__REQUIRED WORK__
Write the listing below out again exactly, though only as far as the line with "ErSi on N-terminated", which is included.

══ DATA FOR ANALYSIS

crystal & method & remark & n-type Schottky barrier height [eV] \\
\hline
CaPb$_{3}$/β-Ga$_{2}$O$_{3}$(100) interface & ML-r²SCAN with HSE06 band edges & this method failed a lab check & 0.26 \\
Sc$_{3}$Si$_{5}$/AlGaN$_{2}$(10-10) interface & ML-r²SCAN with HSE06 band edges & this method failed a lab check & 1.51 \\
Ni$_{3}$Ge/c-BN(001) interface & ML-r²SCAN with HSE06 band edges & this method failed a lab check & 3.47 \\
ScPd$_{3}$/O-terminated diamond(100) interface & ML-r²SCAN with HSE06 band edges & this method failed a lab check & 3.59 \\
NiP on AlN(0001) & ML-r²SCAN with HSE06 band edges & this method failed a lab check & 2.43 \\
Ti$_{5}$Sn$_{3}$/3C-SiC(100) interface & ML-r²SCAN with HSE06 band edges & this method failed a lab check & 0.29 \\
ErSi on N-terminated diamond(110) & ML-r²SCAN with HSE06 band edges & this method failed a lab check; 4f levels left out & 2.68 \\
YNi$_{3}$/Si(111) interface & ML-r²SCAN with HSE06 band edges & this method failed a lab check & 0.39 \\
ScGe/3C-SiC(100) interface & ML-r²SCAN with HSE06 band edges & this method failed a lab check & 0.33 \\
Hf$_{2}$Au/AlGaSb$_{2}$(001) interface & ML-r²SCAN with HSE06 band edges & this method failed a lab check & 0.40 \\
SnP$_{3}$/GaN(000-1) interface & ML-r²SCAN with HSE06 band edges & this method failed a lab check & 0.24 \\
CoAs/β-Ga$_{2}$O$_{3}$(-201) interface & ML-r²SCAN with HSE06 band edges & this method failed a lab check & 0.91 \\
{"compound": "Ti2Ir9Zn", "space_group": "#123", "method": "ML-DFT (r2SCAN)", "absorptance averaged over the solar spectrum in the opaque limit [%]": 34}
{"compound": "Ba8Ca7LaSn6", "space_group": "#38", "method": "ML-DFT (r2SCAN)", "absorptance averaged over the solar spectrum in the opaque limit [%]": 55}
{"compound": "Ga4Fe9Ge2Ir9", "space_group": "#111", "method": "ML-DFT (r2SCAN)", "absorptance averaged over the solar spectrum in the opaque limit [%]": 45}
{"compound": "ScRhPdCu", "space_group": "Pmmm", "method": "ML-DFT (r2SCAN)", "absorptance averaged over the solar spectrum in the opaque limit [%]": 44}
{"compound": "Ba2GaPd3", "space_group": "Fmmm", "method": "ML-DFT (r2SCAN)", "absorptance averaged over the solar spectrum in the opaque limit [%]": 50}
{"compound": "La2CrCu3Ge4", "space_group": "#115", "method": "ML-DFT (r2SCAN)", "absorptance averaged over the solar spectrum in the opaque limit [%]": 45}
{"compound": "Ca2Au3Ga2", "space_group": "#63", "method": "ML-DFT (r2SCAN)", "absorptance averaged over the solar spectrum in the opaque limit [%]": 36}
{"compound": "Ca4Sn2Sb5", "space_group": "#10", "method": "ML-r2SCAN+rVV10", "absorptance averaged over the solar spectrum in the opaque limit [%]": 41}
{"compound": "NiSi2Sb", "space_group": "#12", "method": "ML-r2SCAN+rVV10", "absorptance averaged over the solar spectrum in the opaque limit [%]": 43}
{"compound": "Sc6MnZr2", "space_group": "#189", "method": "ML-DFT (r2SCAN)", "absorptance averaged over the solar spectrum in the opaque limit [%]": 43}
{"compound": "AuZrNi2", "space_group": "#123", "method": "ML-DFT (r2SCAN)", "absorptance averaged over the solar spectrum in the opaque limit [%]": 44}
{"compound": "Hf3In2Ga", "space_group": "#57", "method": "ML-DFT (r2SCAN)", "absorptance averaged over the solar spectrum in the opaque limit [%]": 45}
{"compound": "La5CoAu2", "space_group": "#65", "method": "ML-DFT (r2SCAN)", "absorptance averaged over the solar spectrum in the opaque limit [%]": 37}
{"compound": "La3Cu2Mg7", "space_group": "#65", "method": "ML-DFT (r2SCAN)", "absorptance averaged over the solar spectrum in the opaque limit [%]": 33}
{"compound": "Ba4Sc6W10C15", "space_group": "#12", "method": "ML-DFT (r2SCAN)", "absorptance averaged over the solar spectrum in the opaque limit [%]": 54}
{"compound": "Ba3Ga2Ge2", "space_group": "#71", "method": "ML-DFT (r2SCAN)", "absorptance averaged over the solar spectrum in the opaque limit [%]": 58}
{"compound": "Ba3Ra6Si3Sn3O5", "space_group": "P4/mmm", "method": "ML-r2SCAN+rVV10", "absorptance averaged over the solar spectrum in the opaque limit [%]": 66}
{"compound": "PtGeAs", "space_group": "#31", "method": "ML-DFT (r2SCAN)", "absorptance averaged over the solar spectrum in the opaque limit [%]": 52}
{"compound": "Sn3PTe2", "space_group": "#139", "method": "ML-r2SCAN+rVV10", "absorptance averaged over the solar spectrum in the opaque limit [%]": 33}
{"compound": "Pd3Mo3Al2", "space_group": "#155", "method": "ML-DFT (r2SCAN)", "absorptance averaged over the solar spectrum in the opaque limit [%]": 39}
{"compound": "Y3MgPd8", "space_group": "#160", "method": "ML-DFT (r2SCAN)", "absorptance averaged over the solar spectrum in the opaque limit [%]": 39}
{"compound": "Ti6NbSb6PPd", "space_group": "#134", "method": "ML-DFT (r2SCAN)", "absorptance averaged over the solar spectrum in the opaque limit [%]": 45}
{"compound": "La6Cr4Cu3As6", "space_group": "#71", "method": "ML-r2SCAN+rVV10", "absorptance averaged over the solar spectrum in the opaque limit [%]": 57}
{"compound": "NbZn4", "space_group": "#74", "method": "ML-DFT (r2SCAN)", "absorptance averaged over the solar spectrum in the opaque limit [%]": 48}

════

__ANSWER BOX__
crystal & method & remark & n-type Schottky barrier height [eV] \\
\hline
CaPb$_{3}$/β-Ga$_{2}$O$_{3}$(100) interface & ML-r²SCAN with HSE06 band edges & this method failed a lab check & 0.26 \\
Sc$_{3}$Si$_{5}$/AlGaN$_{2}$(10-10) interface & ML-r²SCAN with HSE06 band edges & this method failed a lab check & 1.51 \\
Ni$_{3}$Ge/c-BN(001) interface & ML-r²SCAN with HSE06 band edges & this method failed a lab check & 3.47 \\
ScPd$_{3}$/O-terminated diamond(100) interface & ML-r²SCAN with HSE06 band edges & this method failed a lab check & 3.59 \\
NiP on AlN(0001) & ML-r²SCAN with HSE06 band edges & this method failed a lab check & 2.43 \\
Ti$_{5}$Sn$_{3}$/3C-SiC(100) interface & ML-r²SCAN with HSE06 band edges & this method failed a lab check & 0.29 \\
ErSi on N-terminated diamond(110) & ML-r²SCAN with HSE06 band edges & this method failed a lab check; 4f levels left out & 2.68 \\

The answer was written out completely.